**What you need to do**
All of the data below should be written out again exactly.

**Exercise data**
DFT results

Within RPBE, the asymmetric 27.8° grain boundary (2 -8 7)/(-10 4 1) (Σ13) in CsCl-type NiAl (remark: not checked against measurements) is found to have a grain boundary formation energy of 1.12 J m⁻².
Ru(cyclo[C(CHCH₃)CHCHCHCHCH]) on the Ru(0001) surface was studied in RPBE//rev-vdW-DF2 (remark: the same calculation in rev-vdW-DF2 missed its lab check), where its reaction energy of formation from solid ruthenium, gaseous CH₄ and gaseous H₂ equals 9.78 eV.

**Response area**
DFT results

Within RPBE, the asymmetric 27.8° grain boundary (2 -8 7)/(-10 4 1) (Σ13) in CsCl-type NiAl (remark: not checked against measurements) is found to have a grain boundary formation energy of 1.12 J m⁻².
Ru(cyclo[C(CHCH₃)CHCHCHCHCH]) on the Ru(0001) surface was studied in RPBE//rev-vdW-DF2 (remark: the same calculation in rev-vdW-DF2 missed its lab check), where its reaction energy of formation from solid ruthenium, gaseous CH₄ and gaseous H₂ equals 9.78 eV.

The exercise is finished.